In the material below, find the line that contains "energy -0.23 eV" and the line that contains "atom 1.469 μB", then write out exactly those two lines and everything between them.
⟨
{"compound": "CuC2NH2Br", "space_group": "P-1", "system": "under biaxial strain of +2.4% in the (010) plane, other dimensions fixed", "method": "r²SCAN+D3(BJ)", "lowest zone-centre optic mode frequency (negative when imaginary) [1/cm]": 39.84}
{"compound": "MgIn2GeN4", "space_group": "I-42m", "system": "under biaxial strain of -1.5% in the (100) plane, other dimensions fixed", "method": "r²SCAN", "lowest zone-centre optic mode frequency (negative when imaginary) [1/cm]": 144.9}
{"compound": "Ba2CrSbSO5", "space_group": "I4mm", "method": "r²SCAN", "lowest zone-centre optic mode frequency (negative when imaginary) [1/cm]": -70.83}
{"compound": "cubic double perovskite Sr2AlNbO6", "system": "uniaxial strain ∥ [111]: +4.5%, transverse dimensions constant", "method": "r²SCAN", "lowest zone-centre optic mode frequency (negative when imaginary) [1/cm]": 43.05, "direction-averaged optical dielectric constant": 4.246, "isotropically averaged refractive index n(λ → ∞)": 2.061, "birefringence Δn (ne − no)": 0.026}
{"compound": "Rb2SrSnS4", "space_group": "I-42m", "method": "PBEsol+D3", "lowest zone-centre optic mode frequency (negative when imaginary) [1/cm]": 66.07}
{"compound": "Sn3CdO4", "space_group": "Amm2", "method": "LDA", "lowest zone-centre optic mode frequency (negative when imaginary) [1/cm]": 71.06}
{"compound": "Sr2H3Br", "space_group": "P-3m1", "method": "r²SCAN+D3(BJ)", "lowest zone-centre optic mode frequency (negative when imaginary) [1/cm]": 92.32, "direction-averaged optical dielectric constant": 3.929, "isotropically averaged refractive index n(λ → ∞)": 1.982}
{"compound": "CaPdAu4", "space_group": "F-43m", "method": "HSE06", "lowest zone-centre optic mode frequency (negative when imaginary) [1/cm]": 38.20}
{"compound": "In3Al4Sb7", "space_group": "R3m", "method": "PBEsol", "lowest zone-centre optic mode frequency (negative when imaginary) [1/cm]": 22.95}
{"compound": "Sr2H4SeS3", "space_group": "Cm", "system": "-3% uniaxial strain along [001], other dimensions held", "method": "rVV10", "lowest zone-centre optic mode frequency (negative when imaginary) [1/cm]": 14.50}
{"compound": "K2SnMg2Te4", "space_group": "C2/m", "method": "PET-OMat-S (machine-learned potential)", "lowest zone-centre optic mode frequency (negative when imaginary) [1/cm]": 32.59}
{"compound": "KTaF6", "space_group": "Fm-3m", "method": "r²SCAN", "remark": "doubtful: two programs disagree under PBEsol", "lowest zone-centre optic mode frequency (negative when imaginary) [1/cm]": 14.78}
{"compound": "CsNa2P", "space_group": "Pmmn", "method": "AM05", "lowest zone-centre optic mode frequency (negative when imaginary) [1/cm]": 41.37}
{"compound": "In3AlP3Sb", "space_group": "Pmm2", "system": "biaxially strained by +1% in the (100) plane", "method": "PBEsol", "lowest zone-centre optic mode frequency (negative when imaginary) [1/cm]": 59.45}
{"compound": "RbCeS2", "space_group": "R-3m", "system": "+2.4% uniaxial strain along [1-100]", "method": "r²SCAN", "lowest zone-centre optic mode frequency (negative when imaginary) [1/cm]": 68.49}
{"compound": "In2GaAsSb2", "space_group": "P3m1", "method": "SG4", "lowest zone-centre optic mode frequency (negative when imaginary) [1/cm]": 23.19}
{"compound": "Ca8Zn3Ag", "space_group": "P422", "method": "PBEsol", "lowest zone-centre optic mode frequency (negative when imaginary) [1/cm]": -34.28}
{"compound": "HgZn4Se2Te3", "space_group": "R3m", "method": "Stillinger-Weber (force field)", "lowest zone-centre optic mode frequency (negative when imaginary) [1/cm]": 32.81}
{"compound": "HgPt3Al8", "space_group": "Pm-3m", "method": "PBEsol", "lowest zone-centre optic mode frequency (negative when imaginary) [1/cm]": 89.70}
{"compound": "Hg4ZnS5", "space_group": "I-4m2", "system": "+0.5% uniaxial strain parallel to [100]", "method": "r²SCAN", "lowest zone-centre optic mode frequency (negative when imaginary) [1/cm]": 14.47}
{"compound": "Zr2CuGe", "space_group": "P4/mmm", "system": "in the unit cell of Ti2CuGe", "method": "N12", "lowest zone-centre optic mode frequency (negative when imaginary) [1/cm]": 121.6}
{"compound": "SnGe3Si6", "space_group": "Imm2", "system": "biaxially strained by -1.5% in the (100) plane", "method": "PET-MAD-S 1.6 (machine-learned potential)", "lowest zone-centre optic mode frequency (negative when imaginary) [1/cm]": 57.52}
{"compound": "CaLaNi2Si4", "space_group": "Amm2", "system": "at 2 GPa", "method": "PBEsol", "lowest zone-centre optic mode frequency (negative when imaginary) [1/cm]": 123.1}
{"compound": "CaPtZn2", "space_group": "P4/mmm", "method": "PBEsol", "lowest zone-centre optic mode frequency (negative when imaginary) [1/cm]": -29.55}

Task: estimate the LC-ωPBE-D3(BJ)/SMD//B3LYP-D4 result for the breaking of the Ga-As bond in a cluster model of GaAs, GaCl₂(H₂O)-AsH₂, on reaction with OH⁻ in the aqueous phase (3 extra explicit H2O, [etchant] = 1 M, hydrolysis pathway) (remark: this method missed its lab check; includes the metal's uptake of water; the metal may hold too few waters).
Answer: G_rel of the reactant complex (RC) at 25 °C, with the infinitely separated reactants set to zero -59.8 kJ/mol, Gibbs energy of the first transition state relative to the separated reactants (Ga-As breaks, 25 °C) 50.9 kJ/mol, Gibbs energy of the intermediate relative to the separated reactants (with the bond broken and no new group other than water on the metal, 25 °C) 22.2 kJ/mol and relative Gibbs energy of the post-reaction complex (25 °C, separated reactants as zero) -60.1 kJ/mol

Q: What does HSE06 at r2SCAN's lattice give for a Ga vacancy paired with H at an interstitial site (V_Ga–Hᵢ) in GaN (gallium mononitride) (charge -2, Cs symmetry, local vibrational mode: the highest of 4, mainly a stretch of N-H)?
A: The harmonic frequency is 3302 cm-1.

Q: What does DFT-r2SCAN give for an O atom (bonded to 1 In, 1 Ga and 2 Zn; 3.14 Å from the defect) at an O vacancy (charge +2; the missing O was bonded to 1 In and 3 Zn; nearest metals Zn at 2.0 Å, Zn at 2.1 Å, In at 2.3 Å, Zn at 2.6 Å and In at 3.2 Å) in amorphous InGaZnO4 (remark: not checked against measurements; a learned potential made the glass; without the cell's charged background, about 0.2 eV higher per unit of positive charge; with the core hole its sign may differ)?
A: The initial-state O 1s core-level binding energy shift relative to the O average in the defect-free film is 0.32 eV and the initial-state oxygen 1s core-electron binding energy minus that of the same atom without the defect is 0.31 eV.

Task: estimate the r2SCAN ΔSCF on r2SCAN+rVV10 geometries result for a Ti atom (in C6H18N3Ti; bonded to 3 N, and to 3 Cu of the surface) of the adsorbed product of the step Ti(NMe2)4 → Ti(NMe2)3* + NMe2* on pristine Cu(111) (adsorbed at an areal density of 1.14/nm²) (remark: not checked against measurements; the product may have lower forms; less sure for a transition metal in a compound).
Answer: core-level Ti 2p3/2 binding-energy shift (relative to Ti bonded to 4 N in gaseous Ti(NMe2)4, after adding the adsorbate-free surface's work function) -0.43 eV, initial-state part of the Ti 2p3/2 shift (relative to Ti bonded to 4 N in gaseous Ti(NMe2)4, after adding the adsorbate-free surface's work function) 2.05 eV and final-state (screening) part of the Ti 2p3/2 shift (relative to Ti bonded to 4 N in gaseous Ti(NMe2)4, after adding the adsorbate-free surface's work function) -2.48 eV

Q: What does RPBE give for fluorine incorporated interstitially at the coincidence phase boundary between (111)-oriented Al₃Sc and N-terminated, (111)-oriented TiN (1 solute per 0.87 nm², 1:4 surface unit cell match, twist angle 0°, TiN strain -3.4% and -3.4%) (remark: not checked against measurements; an idealized interface, with no sites tried inside the TiN)?
A: The lowest segregation energy relative to an interstitial site in bulk Al₃Sc (negative = favored) is -0.92 eV.

Q: What does DFT-HSE06 give for Sc substitutional at the W site of freestanding single-layer 2H-WS₂ (remark: a further charge may be stable)?
A: The preferred charge state when the Fermi level lies at the middle of the band gap is -1 e, the most positive thermodynamically stable charge is 0.00 e and the smallest stable q (signed) is -2 e.

Q: What does r2SCAN+rVV10 + transition-state theory with a kT/h prefactor give for a Si dangling bond (backed by two Si and one O) near the interface of HfO2/SiO2 on Si(001) (0.6 Å into the Si from interface 1, the upper (001) face of Si against SiO2, total charge 0, reaction: Si-H + H2O → Si-OH + H2) (remark: one path at one site in one model; not checked against measurements)?
A: The log₁₀ of the forward reaction rate (s⁻¹) including zero-point energy at 125 °C is -28.1 and the log₁₀ of the forward reaction rate (s⁻¹) including zero-point energy at 400 °C is -11.1.

Q: What does r2SCAN-D4//ωB97X-D3(BJ) give for the gas-phase ligand exchange MoO2F2 + SiH2Cl2 → MoO2ClF + SiH2ClF (remark: not checked against measurements)?
A: The H(TS) − H(separated reactants) at 298 K on the singlet (S = 0) surface is 45.3 kJ/mol.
DFT results

[a learned potential, on a structure that the potential relaxed and DFT didn't] Ni₃Be₂Si₃ in R3m: volume by a learned potential, on a structure that it relaxed and DFT didn't = 11.46 Å³ per atom, formation energy by a learned potential, on a structure that it relaxed and DFT didn't = -0.390 eV per atom, energy above rivals by a learned potential, on a structure that it relaxed and DFT didn't = 32 meV per atom
[a learned potential, on a structure that the potential relaxed and DFT didn't] Sr2CuRuN2 in Pmmm: volume by a learned potential, on a structure that it relaxed and DFT didn't = 17.85 Å³ per atom, formation energy by a learned potential, on a structure that it relaxed and DFT didn't = -0.344 eV per atom, energy above rivals by a learned potential, on a structure that it relaxed and DFT didn't = 112 meV per atom
[a learned potential, on a structure that the potential relaxed and DFT didn't] LaRuSnO in P4/nmm: volume by a learned potential, on a structure that it relaxed and DFT didn't = 20.09 Å³ per atom, formation energy by a learned potential, on a structure that it relaxed and DFT didn't = -1.644 eV per atom, energy above rivals by a learned potential, on a structure that it relaxed and DFT didn't = 183 meV per atom
[a learned potential, on a structure that the potential relaxed and DFT didn't] Li₄BaTe₂ in R3̄m: volume by a learned potential, on a structure that it relaxed and DFT didn't = 24.74 Å³ per atom, formation energy by a learned potential, on a structure that it relaxed and DFT didn't = -1.001 eV per atom, energy above rivals by a learned potential, on a structure that it relaxed and DFT didn't = 117 meV per atom
[a learned potential, on a structure that the potential relaxed and DFT didn't] MgNi₂B₂ in I4/mmm: volume by a learned potential, on a structure that it relaxed and DFT didn't = 9.83 Å³ per atom, formation energy by a learned potential, on a structure that it relaxed and DFT didn't = -0.229 eV per atom, energy above rivals by a learned potential, on a structure that it relaxed and DFT didn't = 94 meV per atom
[a learned potential, on a structure that the potential relaxed and DFT didn't] KPtZn in Pnma: volume by a learned potential, on a structure that it relaxed and DFT didn't = 21.20 Å³ per atom, formation energy by a learned potential, on a structure that it relaxed and DFT didn't = -0.083 eV per atom, energy above rivals by a learned potential, on a structure that it relaxed and DFT didn't = 340 meV per atom
[a learned potential, on a structure that the potential relaxed and DFT didn't] Pt₃CdGa₅ in P3m1: volume by a learned potential, on a structure that it relaxed and DFT didn't = 17.85 Å³ per atom, formation energy by a learned potential, on a structure that it relaxed and DFT didn't = -0.531 eV per atom, energy above rivals by a learned potential, on a structure that it relaxed and DFT didn't = 53 meV per atom
[a learned potential, on a structure that the potential relaxed and DFT didn't] KZn₂Bi₄ in I4/mmm: volume by a learned potential, on a structure that it relaxed and DFT didn't = 37.95 Å³ per atom, formation energy by a learned potential, on a structure that it relaxed and DFT didn't = 0.033 eV per atom, energy above rivals by a learned potential, on a structure that it relaxed and DFT didn't = 186 meV per atom
[a learned potential, on a structure that the potential relaxed and DFT didn't] Na₂W₄O₁₃ in C2: volume by a learned potential, on a structure that it relaxed and DFT didn't = 13.64 Å³ per atom, formation energy by a learned potential, on a structure that it relaxed and DFT didn't = -2.260 eV per atom, energy above rivals by a learned potential, on a structure that it relaxed and DFT didn't = 6 meV per atom [experimental value: Na2W4O13 (P-1): formation enthalpy = -4146 kJ/mol]
[a learned potential, on a structure that the potential relaxed and DFT didn't] Mg₃InB₄ in P6̄m2: volume by a learned potential, on a structure that it relaxed and DFT didn't = 12.44 Å³ per atom, formation energy by a learned potential, on a structure that it relaxed and DFT didn't = -0.144 eV per atom, energy above rivals by a learned potential, on a structure that it relaxed and DFT didn't = 11 meV per atom
[a learned potential, on a structure that the potential relaxed and DFT didn't] Ba₂MgMoN₄ in P3₁21: volume by a learned potential, on a structure that it relaxed and DFT didn't = 18.17 Å³ per atom, formation energy by a learned potential, on a structure that it relaxed and DFT didn't = -0.930 eV per atom, energy above rivals by a learned potential, on a structure that it relaxed and DFT didn't = -14 meV per atom
[a learned potential, on a structure that the potential relaxed and DFT didn't] W₂Re₅SiB₂ in P4/mbm: volume by a learned potential, on a structure that it relaxed and DFT didn't = 12.70 Å³ per atom, formation energy by a learned potential, on a structure that it relaxed and DFT didn't = -0.164 eV per atom, energy above rivals by a learned potential, on a structure that it relaxed and DFT didn't = 59 meV per atom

According to PBEsol on rescaled r²SCAN geometries, a freestanding 2.96 nm thick membrane with (101) surface orientation, made of molybdenum disilicide (I4/mmm, no. 139) (30 atomic layers, both faces Si-terminated and cut 0.99 Å above the next Mo layer, 300 K, current along [010]) (remark: not checked against measurements) has a ballistic conductance normalised to width of 10.3 G₀/nm, a specific ballistic conductance Gb/A of 0.269 ×10¹⁵ S/m², a ballistic conductance per unit area normalised by its bulk value of 2.29 and an electrical conductivity normalized to the bulk value for the same constant relaxation time of 1.58.

At the transition-state theory on rev-vdW-DF2//r²SCAN+rVV10 (no better than guessing on published processes) level, the initial uptake of tetrakis(tert-butoxo)hafnium after the inhibitor acetylacetone (enol) (100 Pa; a layer with a one-molecule gap in each cell wherever it stays) on pair of bare Cu(111) and, as its reference, amorphous HfO2 with 6.7 OH/nm² (precursor at 10 Pa) (remark: this method missed its lab check on sticking probabilities; first steps on ideal surfaces, not a film's selectivity; one patch of a glass that a learned potential made; the limits are for a further step that takes 1 s or no time; this approach missed its lab check on selectivity; uptake on Cu(111) may be too high; uptake on HfO2 is rough) shows a lower limit of log_10[R_uptake(Cu(111))/R_uptake(HfO2)] at 250 °C of 16.0 and an upper limit of the common logarithm of the uptake rate on Cu(111) divided by that on HfO2, 250 °C of 18.9.

According to r²SCAN-D4//ωB97X-D3(BJ), the gas-phase diatomic SeS dissociating to Se + S (remark: not checked against measurements) has an energy required to break the bond at T = 0 K of 4.14 eV.

According to DD-PBE0, the N_O defect in a-In-Ga-Zn-O with a cation ratio of In:Ga:Zn = 3:2:1 (at an O site originally bonded to Ga at 1.84 Å, In at 2.08 Å, In at 2.11 Å) (remark: a learned potential made the glass; not checked against measurements, and a related check on crystals missed; a single hole may be bound too weakly; one site in one model) has a (0/+1) donor level below the conduction band of 0.92 eV, a (-1/0) acceptor level below the conduction band of 0.55 eV, a (0/+1) donor level above the valence band of 2.41 eV and a (-1/0) acceptor level above the valence band of 2.77 eV.

At the rev-vdW-DF2//r²SCAN+rVV10 level, the reaction Ga(C2H5)* + F* + C2H6(g) → Ga(C2H5)2* + HF(g) at a top Ga atom (originally bonded to 3 F and 2 O) on (010) surface of fluorinated β-Ga2O3, 11.6 F atoms/nm² (1.37 nm² cell) (remark: not checked against measurements; a state may be metastable; the surface is metastable, as it has a lower form) shows a reaction energy for uptake of the ligand of 1.87 eV.

At the r²SCAN+rVV10 level, a free-standing Hf0.5Zr0.5O2 slab (parent phase: polar orthorhombic Pca21, orientation: (001), cation layers: 2) (polar axis c, Hf and Zr in alternate planes, 1×2 cell, with 1 × (O²⁻ added on the positive face and O²⁻ taken off on the negative face) per 53 Å² cell, faces named by its polarization as cut) (remark: not checked against measurements; the film left that phase as it relaxed, and what it became depends on the search) shows a ⟨M–O⟩ bond length of 2-coordinated O at the negative polar (P⁻) termination of 1.96 Å, an avg. O Bader charge (bound to 2 cations, negative polar face) of -1.21 e, a ⟨M–O⟩ bond length of 4-coordinated O at the negative polar (P⁻) termination of 2.21 Å and an avg. O Bader charge (bound to 4 cations, negative polar face) of -1.37 e.

According to rev-vdW-DF2, the reaction CF2O* → CF2* + O* on Mo(110) has a length of the breaking O-C bond in the transition state of 1.76 Å, a TS imaginary mode frequency with a frozen slab (absolute value) of 415 1/cm, a q_ads(TS), net Bader charge of -1.24 e and a ZPE difference between transition state and initial state of -0.03 eV.

At the ωB97M-V//PBE0-D3(BJ) level, the gas-phase reaction Y(acac)3 + H2O → Y(OH)(acac)2 + Hacac (acac: acetylacetonato) (remark: not checked against measurements) shows a reaction enthalpy at 298 K of 93.3 kJ mol⁻¹, a Gibbs free energy change of the reaction at 298 K and 1 bar of 77 kJ mol⁻¹, a Gibbs free energy change of the reaction at 500 K and 1 bar of 65 kJ mol⁻¹ and a Gibbs free energy change of the reaction at 700 K and 1 bar of 52 kJ mol⁻¹.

{"formula": "first intermediate in the aqueous cleavage of the Ge-H bond of Ge(SiH3)(OH)2-H (a cluster model of SiGe) by OH⁻", "case": "3 further explicit waters, etchant at 1 mol/L, associative path; at this point: adduct", "xc": "ωB97M-V/SMD//B3LYP-D4", "Ge-H WBO (bond to leaving group)": 0.88, "IAO charge on the central Ge atom [e]": 1.00, "q_IAO(leaving H) [e]": -0.14}
{"formula": "second transition state in the aqueous cleavage of the Ge-H bond of Ge(SiH3)F2-H (a cluster model of SiGe) by HF2⁻", "case": "3 further explicit waters, etchant at 1 mol/L, associative path; at this point: Ge-F forms and 2 H transfers", "xc": "ωB97M-V/SMD//B3LYP-D4", "Ge-H WBO (bond to leaving group)": 0.87, "IAO charge on the central Ge atom [e]": 1.14, "q_IAO(leaving H) [e]": -0.15, "Ge-F WBO (bond being formed)": 0.27}
{"formula": "transition state in the aqueous cleavage of the Ge-H bond of GeH(GeH3)F-H (a cluster model of germanium) by HF2⁻", "case": "3 further explicit waters, etchant at 1 mol/L, direct path with no adduct; at this point: Ge-F forms, Ge-O forms, Ge-H breaks and 2 H transfers", "xc": "ωB97M-V/SMD//B3LYP-D4", "Ge-H WBO (bond to leaving group)": 0.32, "IAO charge on the central Ge atom [e]": 0.98, "q_IAO(leaving H) [e]": -0.23, "Ge-F WBO (bond being formed)": 0.41}
{"formula": "intermediate in the aqueous oxidation of the Ge-H bond of GeH(GeH3)F-H (a cluster model of germanium) by peracetic acid", "case": "3 further explicit waters, etchant at 1 mol/L, multistep oxidation; at this point: adduct", "xc": "ωB97M-V/SMD//B3LYP-D4", "Ge-H WBO (bond to leaving group)": 0.94, "IAO charge on the central Ge atom [e]": 0.71, "q_IAO(leaving H) [e]": -0.09, "Wiberg bond index of the newly formed Ge–O bond": 0.20}
{"formula": "intermediate in the aqueous oxidation of the Ge-H bond of Ge(GeH3)2F-H (a cluster model of germanium) by H2O2", "case": "3 further explicit waters, etchant at 1 mol/L, multistep oxidation; at this point: adduct", "xc": "ωB97M-V/SMD//B3LYP-D4", "Ge-H WBO (bond to leaving group)": 0.92, "IAO charge on the central Ge atom [e]": 0.58, "q_IAO(leaving H) [e]": -0.10, "Wiberg bond index of the newly formed Ge–O bond": 0.46}
{"formula": "first transition state in the aqueous cleavage of the Ge-H bond of GeH(GeH3)F-H (a cluster model of germanium) by HF", "case": "3 further explicit waters, etchant at 1 mol/L, associative path; at this point: Ge-F forms and 2 H transfers", "xc": "ωB97M-V/SMD//B3LYP-D4", "Ge-H WBO (bond to leaving group)": 0.93, "IAO charge on the central Ge atom [e]": 0.74, "q_IAO(leaving H) [e]": -0.11, "Ge-F WBO (bond being formed)": 0.32}
{"formula": "second intermediate in the aqueous cleavage of the Ge-H bond of GeF3-H by HF2⁻", "case": "3 further explicit waters, etchant at 1 mol/L, associative path; at this point: adduct", "xc": "ωB97M-V/SMD//B3LYP-D4", "Ge-H WBO (bond to leaving group)": 0.83, "IAO charge on the central Ge atom [e]": 1.60, "q_IAO(leaving H) [e]": -0.20}
{"formula": "intermediate in the aqueous oxidation of the Ge-H bond of GeH(GeH3)(OH)-H (a cluster model of germanium) by HO2⁻", "case": "3 further explicit waters, etchant at 1 mol/L, multistep oxidation; at this point: adduct", "xc": "ωB97M-V/SMD//B3LYP-D4", "Ge-H WBO (bond to leaving group)": 0.93, "IAO charge on the central Ge atom [e]": 0.68, "q_IAO(leaving H) [e]": -0.12}
{"formula": "second transition state in the aqueous oxidation of the Ge-H bond of Ge(GeH3)F2-H (a cluster model of germanium) by HO2⁻", "case": "3 further explicit waters, etchant at 1 mol/L, multistep oxidation; at this point: H-O forms, Ge-H breaks, O-O breaks and H transfer", "xc": "ωB97M-V/SMD//B3LYP-D4", "remark": "probably too high, as this functional overestimates saddles with a long O-O bond", "Ge-H WBO (bond to leaving group)": 0.54, "IAO charge on the central Ge atom [e]": 1.22, "q_IAO(leaving H) [e]": -0.05}
{"formula": "first transition state in the aqueous oxidation of the Ge-H bond of GeH(SiH3)F-H (a cluster model of SiGe) by H2O2", "case": "3 further explicit waters, etchant at 1 mol/L, multistep oxidation; at this point: Ge-O forms and 2 H transfers", "xc": "ωB97M-V/SMD//B3LYP-D4", "Ge-H WBO (bond to leaving group)": 0.93, "IAO charge on the central Ge atom [e]": 0.66, "q_IAO(leaving H) [e]": -0.12, "Ge-O WBO (bond being formed)": 0.42}
{"formula": "second intermediate in the aqueous oxidation of the Ge-H bond of GeF3-H by HO2⁻", "case": "3 further explicit waters, etchant at 1 mol/L, multistep oxidation; at this point: adduct", "xc": "ωB97M-V/SMD//B3LYP-D4", "Ge-H WBO (bond to leaving group)": 0.87, "IAO charge on the central Ge atom [e]": 1.57, "q_IAO(leaving H) [e]": -0.12, "Wiberg bond index of the newly formed Ge–O bond": 0.69}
First-principles data

formula	space group	system	observed	theory	remark	result
Ca3Mg2Au3	P-31m	neutral Ca_Au center, 48-atom cell	-	hybrid DFT (HSE06)	-	density of states within about 0.4 eV of the Fermi level 0.450 states/eV per atom
BeZnTe2	-	slab model of the (010) surface, about 8 Å thick ({11-20} on the underlying hexagonal axes)	-	DFT (r2SCAN)	-	computed smallest direct gap 2.854 eV
NaBaAgSnSe4	I-4	Ca_Na center, 1 in 4	-	DFT (r2SCAN)	-	lattice constant a 7.495 Å; lattice constant c 8.400 Å; mean distance from the doped site to its 4 nearest neighbours 2.842 Å; change in volume per atom 0.928 %
BeCdHgTe3	Cm	(010)-oriented surface, 8.7 Å film	-	hybrid DFT (HSE06)	-	computed band gap 2.15 eV
Sr2RuGa3	P63/mmc	neutral V_Sr center, 36-atom cell	-	optPBE-vdW	-	density of states within about 0.4 eV of the Fermi level 0.598 states/eV per atom
CdI2	-	sheet	-	hybrid DFT (HSE06)	-	electron affinity 3.56 eV
alpha-Sn	-	Mo_Sn center, 1 in 32	-	r2SCAN+rVV10	doubtful: the average over energy may be far from the value at the Fermi level itself, and can even change the other way	density of states within about 0.4 eV of the Fermi level 0.102 states/eV per atom; spin polarisation near the Fermi level 31.93 %
Rh8Al	I4/mmm	(110)-oriented surface, 17.0 Å film	-	hybrid DFT (HSE06)	-	density of states within about 0.2 eV of the Fermi level 0.968 states/eV per atom
Lu2S2Te	Immm	-	-	PET-OMat-S (machine-learned potential)	-	formation energy -1.83 eV/atom
WAlO4	Cmmm	K_W center, 1 in 4	-	DFT (r2SCAN)	-	lattice constant a 6.416 Å; lattice constant b 6.581 Å; lattice constant c 3.017 Å; mean distance from the doped site to its 6 nearest neighbours 2.298 Å; change in volume per atom 7.238 %
SrMgH4	Cmc21	-	-	DFT (r2SCAN)	-	computed smallest direct gap 3.736 eV
Au4Bi4O4SeS3	Imm2	-	-	DFT (PBEsol)	-	formation energy -0.67 eV/atom
K2PbSeTe	P21/m	(010)-oriented surface, 9.0 Å film	-	HSEsol	-	ionization potential 4.14 eV
Hf3ZrTi2S4Se8	P1	-	-	HSE06+D3(BJ)	doubtful: the cell may not be fully relaxed	electron effective mass 0.55 m_e
Bi4As3	R-3m	neutral As_i center, 28-atom cell, Bi-rich	-	GAM	doubtful: it includes the strain energy of another functional's geometry	formation energy 0.67 eV
Mg3Sc2Au2Zn	P-4m2	Ga substituting for Zn, 1 in 4	-	SevenNet-0 (machine-learned potential)	-	substitution energy -0.23 eV
Sc5S7	C2/m	-	-	DFT (PBEsol)	-	density of states within about 0.4 eV of the Fermi level 0.243 states/eV per atom
PdCrO4	Cmmm	-	-	DFT (PBEsol)	-	density of states within about 0.2 eV of the Fermi level 0.383 states/eV per atom; spin polarisation near the Fermi level 25.31 %; largest spin moment on one atom 1.469 μB
Mn3Fe3PtNi	P4mm	neutral Fe_Ni center, 32-atom cell	-	DFT (r2SCAN)	doubtful: the cell may not be fully relaxed	net spin moment of the cell 85.36 μB; largest spin moment on one atom 3.783 μB
Pd7ZnSb2As2	I4/mmm	(001)-oriented surface, 14.9 Å film	-	DFT (r2SCAN)	doubtful	density of states within about 0.2 eV of the Fermi level 0.450 states/eV per atom
Ni4SnSiO8	F-43m	-	-	MACE-MPA-0 (machine-learned potential)	-	bulk modulus 181 GPa
SO3	P21/c	Nb substituting for S, 1 in 8	-	r2SCAN+D3(BJ)	-	net spin moment of the cell 1 μB; largest spin moment on one atom 0.730 μB
Cd2TaNbO7	Cm	-	-	r2SCAN-L	-	electron effective mass 0.73 m_e
Ba4TeI4	C2/m	(010) surface, 4.9 Å film	-	HSEsol	doubtful: it includes the strain energy of another functional's geometry	surface energy 0.32 J/m2
TaTi2SnS8	C2/m	-	-	TM	-	density of states within about 0.4 eV of the Fermi level 0.372 states/eV per atom
Sn4SiGe5	Cm	neutral Si_Ge center (site 3 of 5), 30-atom cell	-	optB88-vdW	-	density of states within about 0.4 eV of the Fermi level 0.101 states/eV per atom
Ag7Cu2	C2/m	(100)-oriented surface, 4.3 Å film	-	DFT (r2SCAN)	-	work function 4.39 eV
AgAlTe2	I-42d	-	band gap 2.27 eV	DD-r2SCANH	-	computed band gap 2.26 eV
Nb3V3C4	Amm2	-	-	hybrid DFT (HSE06)	-	bulk modulus 285 GPa
wurtzite InN	-	Sb_N center, 1 in 18	-	hybrid DFT (HSE06)	-	computed gap between filled and empty levels 0.064 eV
Sr2CuO3	Immm	Pt_Cu center, 1 in 5	-	DFT (r2SCAN)	-	density of states within about 0.4 eV of the Fermi level 0.107 states/eV per atom
Fe8Co2Si	C2/m	-	-	hybrid DFT (HSE06)	-	density of states within about 0.4 eV of the Fermi level 0.300 states/eV per atom; spin polarisation near the Fermi level -30.27 %; largest spin moment on one atom 3.075 μB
⟩
*ANSWER SECTION*:
Mg3Sc2Au2Zn	P-4m2	Ga substituting for Zn, 1 in 4	-	SevenNet-0 (machine-learned potential)	-	substitution energy -0.23 eV
Sc5S7	C2/m	-	-	DFT (PBEsol)	-	density of states within about 0.4 eV of the Fermi level 0.243 states/eV per atom
PdCrO4	Cmmm	-	-	DFT (PBEsol)	-	density of states within about 0.2 eV of the Fermi level 0.383 states/eV per atom; spin polarisation near the Fermi level 25.31 %; largest spin moment on one atom 1.469 μB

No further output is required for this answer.